■ WHAT IS NEEDED
One number is the full answer: how many lines in the records contain the word "center"?

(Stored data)
Output of a DFT surrogate for materials that may not exist:

formula, space group, case, method, remark, result
SrRuF5, Pbcm, -, ML-hybrid DFT (HSE06), -, electronic permittivity 2.46
interface of Al₀.₈₇₅Ga₀.₁₂₅P₀.₆₈₇₅Sb₀.₃₁₂₅ with GaAs (substrate: InP(001)), -, -, ML-HSE06 + spin-orbit coupling, this method failed a lab check, electron barrier from the first layer into the second -0.23 eV
tetragonal NbP(101)/hexagonal BaAl₂O₄(0001) interface, -, -, ML-r2SCAN+rVV10 with HSE06 band edges, this method failed a lab check, electron barrier 1.51 eV
NaH, P63/mmc, -, ML-DFT (r2SCAN), without LO-TO splitting, highest zone-center phonon 910 cm⁻¹
CH5NaO6P2, P21/c, -, ML-r2SCAN+rVV10, without LO-TO splitting, highest zone-center phonon 3398 cm⁻¹
tetragonal Sm₂O₂Te(101) on a rhombohedral Al₄C₃(0001) substrate, -, -, ML-r2SCAN+rVV10 with HSE06 band edges, 4f levels left out, valence offset (film less substrate) 0.40 eV
Zn₄Er₂Ac₄S₁₃, #8, -, ML-r2SCAN+U, -, shear modulus 31.7 GPa
RuIn31P32, Cmm2, -, ML-r2SCAN+rVV10, -, formation energy -0.31 eV per atom
InGaSeS2, Cmc21, at 300 K, ML-r2SCAN+rVV10, -, isotopically pure lattice thermal conductivity 4.9 W/(m K)
orthorhombic Fe₃Al₂Si₄(010)/cubic Ge(110) interface, -, -, ML-r2SCAN+rVV10 with HSE06 band edges, this method failed a lab check, electron barrier 0.78 eV
amorphous Zr₅₉Sb₄₁ (at.%), -, -, ML-r2SCAN+rVV10, a learned potential made the glass, density 6.76 g/cm³
amorphous Si45Ca36B19 oxide, -, -, ML-r2SCAN+rVV10, a learned potential made the glass, formation energy -3.06 eV/atom
"amorphous Al₂O₃–WO₃–BaO (72.4 mol% Al₂O₃, 19 mol% WO₃, 8.6 mol% BaO)", -, -, ML-r2SCAN with HSE06's shift, a learned potential made the glass; this method failed a lab check, estimated Tauc gap 4.47 eV
GaCr2VO6, R3, -, ML-r2SCAN+U, -, electron effective mass 10.2 electron masses
Tl(0001) on LiCl(001) (rock salt structure), -, -, ML-r2SCAN+rVV10 with HSE06 band edges, -, electron barrier 3.33 eV
Mo(110) on top of SrF₂(111), -, -, ML-r2SCAN+rVV10 with HSE06 band edges, -, electron barrier 2.86 eV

{"compound": "β-AlGaO3/β-Al0.5In0.5GaO3 on β-Al0.5In0.25Ga1.25O3(010)", "method": "an ML model of a dielectric-dependent hybrid with spin–orbit coupling", "remark": "this method failed a lab check", "electron barrier from the first layer into the second [eV]": -1.15}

■ RESULT OF THE TASK
2